Task directions: Within this listing, how many lines include the word "principles"? Only the number should be given.

Top of Listed records

A fitted model's guesses for possibly hypothetical materials (not calculations).

Crystal; Symmetry; System; Theory; Remark; Result
Ca4SrO5; C2/m, no. 12; substitutional chlorine on the oxygen site (Cl_O), in the growth regime where the defect forms most readily; ML-r2SCAN with HSE06 band edges; further charges may be stable; midgap formation energy 0.46 eV
Mo(110) on TaN-ended Ta2N(−12−11) (ε-Fe2N structure); -; -; ML-r2SCAN+rVV10; this method failed a lab check; work of separation 4.68 J/m^2
(10-10) MnSb surface; P63/mmc, no. 194; -; ML-DFT (r2SCAN); -; surface energy σ 0.79 J/m^2
MnCu2B2O6; C2/m, no. 12; T = 300 K; ML-r2SCAN+U+rVV10; -; isotopically pure lattice thermal conductivity 4.0 W/m·K
(100) MgCa3O4 surface; Pm-3m, no. 221; -; ML-r2SCAN+rVV10; -; surface energy σ 0.87 J/m^2
GaAuS2; P-1, no. 2; -; ML-DFT (r2SCAN); -; B0 23.8 GPa
ScYCs2S4; P-3m1, no. 164; -; ML-hybrid DFT (HSE06); -; estimated VBM–CBM gap 2.89 eV
(001) YSr2O3F surface; P4/nmm, no. 129; from the bulk band edges; ML-DFT (r2SCAN); -; ionization energy 4.41 eV
Al9Ga3SrO19; P63/mmc, no. 194; -; ML-DFT (r2SCAN); -; effective mass of holes 2.76 m₀
Sr2ScSb; Fm-3m, no. 225; -; ML-DFT (r2SCAN); -; ωp 2.52 eV
AlxGa1−xP (x = 0.9375)/InxGa1−xP (x = 0.1875), coherently strained to (001)-oriented Al0.5Ga0.5P; -; -; ML-HSE06 + SOC; this method failed a lab check; Ev(Al0.9375Ga0.0625P) - Ev(In0.1875Ga0.8125P) -0.64 eV
LuCrC2; P63/mmc; Cr and Lu on each other's sites, charge: 0; ML-DFT (r2SCAN); -; energy required to interchange two atoms on nearby lattice sites 3.76 eV
Au6PtPdGa4; P1, no. 1; -; ML-DFT (r2SCAN); -; estimated VBM–CBM gap 0.00 eV
bilayer NiTe; -; -; ML-r2SCAN+rVV10; this method failed a lab check; work of separation 0.607 J/m^2
I-4 zinc aluminum telluride (100)/Fd-3m silicon(111) heterointerface; -; -; ML-r2SCAN+rVV10 with HSE06 band edges; -; Ev(ZnAl2Te4) - Ev(Si) -0.36 eV
VSmO4; I41/amd, no. 141; T = 300 K; ML-DFT (r2SCAN); -; isotopically pure lattice thermal conductivity 8.9 W/m·K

# Neural-network predictions for possibly hypothetical materials

[ML-RPBE] In₉Rh₄Tm₁₁(111) slab (No. 65): E_ads(H) from RPBE = -0.66 eV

Neural-network predictions for real and hypothetical materials (not calculations).

According to ML-r2SCAN with HSE06 band edges, Li incorporated on the Ca sublattice (LiCa) in Bi3Ca6P in P21/c, #14 (remark: further charges may be stable) has an acceptor ionization energy (0/-1) of 0.12 eV.

At the ML-r2SCAN+rVV10 with HSE06 band edges level, I on Se's site in BaIn2Se4 in Fddd (remark: further charges may be stable) shows an acceptor ionization energy (0/-1) of 2.37 eV.

At the ML-DD-RSH-CAM level, interstitial O in Sr2Ta2O7 in P21/c (remark: further charges may be stable) shows an acceptor ionization energy (0/-1) of 3.48 eV.

At the ML-DFT-HSE06 level, a Cl-on-Te antisite defect (ClTe) in Ca2TeCl2 in I4/mmm, #139 (remark: further charges may be stable) shows an acceptor ionization energy (0/-1) of 2.80 eV.

At the ML-DFT-HSE06 level, a H interstitial (H_{i}) in C11H12N4 in P-1, #2 (remark: further charges may be stable) shows an acceptor ionization energy (0/-1) of 2.51 eV.

According to ML-r2SCAN with HSE06 band edges, Li incorporated on the Mg sublattice (LiMg) in LiNbO3-type magnesium metastannate (remark: further charges may be stable) has an acceptor ionization energy (0/-1) of 1.38 eV.

According to ML-r2SCAN with HSE06 band edges, F incorporated on the O sublattice (FO) in Zn3Cd2O5 in Cmc21, #36 (remark: further charges may be stable) has an acceptor ionization energy (0/-1) of 2.17 eV.

At the ML-r2SCAN with HSE06 band edges level, Rb on Te's site in RbAg3Te2 in P-1 (remark: further charges may be stable) shows an acceptor ionization energy (0/-1) of 0.54 eV.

# Neural-network predictions for possibly hypothetical materials (not calculations)

Task: estimate the ML-r2SCAN+rVV10 result for the Be(0001)/Ta2C(01−11) interface (remark: this method failed a lab check).
Answer: work of adhesion (at most twice the metal's surface energy) 3.43 J/m²

Q: What does ML-DFT (r2SCAN) give for SrZn12Fe2CuRh12 (space group Cmmm)?
A: The least unscreened plasma energy over polarisations is 2.74 eV.

Task: estimate the ML-DFT (r2SCAN) result for Y6LiAl2 intermetallic (space group P-62m).
Answer: mean sound speed 2.98 km/s

Q: What does ML-r2SCAN shifted to the HSE06 gap + SOC give for melilite-type Nd2Be2SiO7?
A: The birefringence at 589 nm is 0.034.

dineodymium trisulfide (No. 70), Nd interstitial | ML-r2SCAN+rVV10 with HSE06 band edges (remark: further charges may be stable; 4f levels left out) | transition level ε(+1/0) measured from the VBM: 2.40 eV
ML estimates for real and hypothetical materials (not first-principles results):

formula	symmetry	theory	result
La3MoO7	Cmcm	ML-r2SCAN meta-GGA	αV/3 at 300 K 9.4 ×10⁻⁶ K⁻¹
tetragonal Nb2YRb2O7Cl	P4/mmm	ML-HSE06 hybrid DFT	electronic contribution to the dielectric constant 3.49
Machine-learning estimates (not first-principles results):

compound; method; GB segregation free energy [eV]
Os solute in Mo at 700 K; ML-r²SCAN; -0.88
Cr solute in Cu at 750 K; ML-r²SCAN; -0.30
Tc solute in Cu at 550 K; ML-r²SCAN; -0.30
O solute in Ni at 500 K; ML-r²SCAN; -1.32
H solute in hcp Co at 600 K; ML-r²SCAN; -0.17
Ru solute in Pd at 750 K; ML-r²SCAN; -0.16
Sc solute in Ni at 500 K; ML-r²SCAN; -0.96
Re solute in Cu at 700 K; ML-r²SCAN; -0.26
Cl solute in Al at 550 K; ML-r²SCAN; -1.41
Au in Cu at 900 K; ML-r²SCAN; -0.32
Ca solute in Pd at 850 K; ML-r²SCAN; -0.51
O in Pt at 800 K; ML-r²SCAN; -0.47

Values estimated by a neural network for known or invented materials (not first-principles results):

Ta3Lu/HfSiO4 / ML-r2SCAN (remark: a learned potential made the glass; this method failed a lab check) / effective metal work function: 3.81 eV
W3Si/ZrO2 / ML-r2SCAN (remark: a learned potential made the glass; this method failed a lab check) / effective metal work function: 4.11 eV
Sb3Ir on amorphous ZrO2 / ML-r2SCAN (remark: a learned potential made the glass; this method failed a lab check) / effective metal work function: 4.69 eV
crystalline WAlN2/ZrO2, interfacial oxygen 2 nm⁻² / ML-r2SCAN (remark: a learned potential made the glass; this method failed a lab check) / effective metal work function: 3.80 eV
BeBi/Al2O3 / ML-r2SCAN (remark: a learned potential made the glass; this method failed a lab check) / effective metal work function: 3.82 eV
crystalline WAlC2/ZrO2 / ML-r2SCAN (remark: a learned potential made the glass; this method failed a lab check) / effective metal work function: 4.28 eV
MgMo/HfO2, interfacial oxygen 4.5 nm⁻² / ML-r2SCAN (remark: a learned potential made the glass; this method failed a lab check) / effective metal work function: 3.50 eV
Ir3Mo/SiO2 / ML-r2SCAN (remark: a learned potential made the glass; this method failed a lab check) / effective metal work function: 4.67 eV
largely disordered ReTl on amorphous HfO2 with 4.5 O/nm² between them / ML-r2SCAN (remark: a learned potential made the glass; this method failed a lab check) / effective metal work function: 4.72 eV
LaTl/HfO2 / ML-r2SCAN (remark: a learned potential made the glass; this method failed a lab check) / effective metal work function: 3.31 eV
crystalline Sn3AlC4/ZrO2 / ML-r2SCAN (remark: a learned potential made the glass; this method failed a lab check) / effective metal work function: 3.83 eV
SrPb/Al2O3 / ML-r2SCAN (remark: a learned potential made the glass; this method failed a lab check) / effective metal work function: 3.31 eV
largely disordered PbZn on amorphous HfSiO4 with 2 O/nm² between them / ML-r2SCAN (remark: a learned potential made the glass; this method failed a lab check) / effective metal work function: 4.62 eV
largely disordered Os3Ni on amorphous Al2O3 / ML-r2SCAN (remark: a learned potential made the glass; this method failed a lab check) / effective metal work function: 4.86 eV
Ti3Ta/ZrO2, interfacial oxygen 7 nm⁻² / ML-r2SCAN (remark: a learned potential made the glass; this method failed a lab check) / effective metal work function: 3.71 eV
crystalline Ta3V/Al2O3, interfacial oxygen 4.5 nm⁻² / ML-r2SCAN (remark: a learned potential made the glass; this method failed a lab check) / effective metal work function: 4.09 eV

ML estimates for real and hypothetical materials (not simulated directly)

When SrIF [R-3m] (at 300 K) is calculated with ML-r²SCAN, the κL (isotopically pure) is 2.1 W m-1 K-1. We ran ML-r2SCAN+U on CaFeCrO4 [P4122] (at 300 K) and found that its κL (isotopically pure) is 11 W m-1 K-1. We ran ML-r2SCAN+rVV10 on In₄Te₉Zn₃ [C2] and found that its isotopically pure average lattice thermal conductivity at 300 K (r2SCAN, BTE) is 3.1 W m-1 K-1. When O₁₁Sc₂Te₄ [C2/c] (for T = 300 K) is calculated with ML-r²SCAN, the κL (isotopically pure) is 2.6 W m-1 K-1. We ran ML-r²SCAN on AgAsCaO₄ [Cmcm] (for T = 300 K) and found that its κL (isotopically pure) is 2.8 W m-1 K-1. We ran ML-r²SCAN on C₁₁H₁₅BINO₄ [P2₁] (for T = 300 K) and found that its κL (isotopically pure) is 1.1 W m-1 K-1. We ran ML-r²SCAN on Ba₄HfO₈Sn [P2₁/c] (for T = 300 K) and found that its κL (isotopically pure) is 2.5 W m-1 K-1. When Al₄CuInS₈ [I4₁/amd] (temperature: 300) is calculated with ML-r2SCAN+rVV10, the isotopically pure average lattice thermal conductivity at 300 K (r2SCAN, BTE) is 5 W m-1 K-1.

Bottom of Listed records

Answer to the problem: 3